→ **Your goal**:
Which lines of the entries contain the string "separation"? Please find them and copy them.

→ **Task material**:
Surrogate-model predictions

| crystal | functional | remark | separation work [J m⁻²] |
|---|---|---|---|
| cubic PdCu₃(110)/orthorhombic BeSiN₂(010) interface | ML-r2SCAN+rVV10 | this method failed a lab check: work of separation | 2.1 |
| cubic PtP₂(100)/cubic ZnFe₂O₄(100) interface | ML-r2SCAN+rVV10 | - | 2.3 |
| tetragonal HfH₂(101)/cubic TbZn(110) interface | ML-r2SCAN+rVV10 | - | 2.2 |
| cubic LaPb₃(111)/cubic V₃Sn(111) interface | ML-r2SCAN+rVV10 | - | 2.4 |
| cubic TiC(100)/cubic Ca₄Al₆O₁₃(100) interface | ML-r2SCAN+rVV10 | this method failed a lab check: work of separation | 1.7 |
| cubic LiGa(111)/cubic TiN(100) interface | ML-r2SCAN+rVV10 | - | 1.2 |
| hexagonal Zr₅Ge₃(101̄0)/tetragonal Ti₅Se₄(100) interface | ML-r2SCAN+rVV10 | - | 1.7 |
| orthorhombic VB(111)/hexagonal KSnAs(101̄0) interface | ML-r2SCAN+rVV10 | this method failed a lab check: work of separation | 1.4 |
| orthorhombic InGaN₂(100) [wurtzite (11-20)]/cubic Ge(110) interface | ML-r2SCAN+rVV10 | - | 1.7 |
| cubic Pt(100)/cubic SnF₃(100) interface | ML-r2SCAN+rVV10 | this method failed a lab check: work of separation | 0.5 |
| P6222 NbGe2(10-10) on P-421m AgYTe2(100) | ML-r2SCAN+rVV10 | this method failed a lab check: work of separation | 1.1 |
| Pm-3m SrTl(100) on I41/amd Sn(110) | ML-r2SCAN+rVV10 | - | 1.7 |
| orthorhombic Bi₂MoO₆(100)/tetragonal Sr₂TiO₄(001) interface | ML-r2SCAN+rVV10 | - | 0.9 |
| cubic LiGa(111)/cubic NbC(100) interface | ML-r2SCAN+rVV10 | - | 1.3 |
| Fm-3m Co(111) on P63/mmc Ti3AlC2(0001) | ML-r2SCAN+rVV10 | - | 4.9 |
| cubic Na₂S(111)/orthorhombic CaTiO₃(010) interface | ML-r2SCAN+rVV10 | - | 1 |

→ **Solution to this task**:
| crystal | functional | remark | separation work [J m⁻²] |
| cubic PdCu₃(110)/orthorhombic BeSiN₂(010) interface | ML-r2SCAN+rVV10 | this method failed a lab check: work of separation | 2.1 |
| cubic TiC(100)/cubic Ca₄Al₆O₁₃(100) interface | ML-r2SCAN+rVV10 | this method failed a lab check: work of separation | 1.7 |
| orthorhombic VB(111)/hexagonal KSnAs(101̄0) interface | ML-r2SCAN+rVV10 | this method failed a lab check: work of separation | 1.4 |
| cubic Pt(100)/cubic SnF₃(100) interface | ML-r2SCAN+rVV10 | this method failed a lab check: work of separation | 0.5 |
| P6222 NbGe2(10-10) on P-421m AgYTe2(100) | ML-r2SCAN+rVV10 | this method failed a lab check: work of separation | 1.1 |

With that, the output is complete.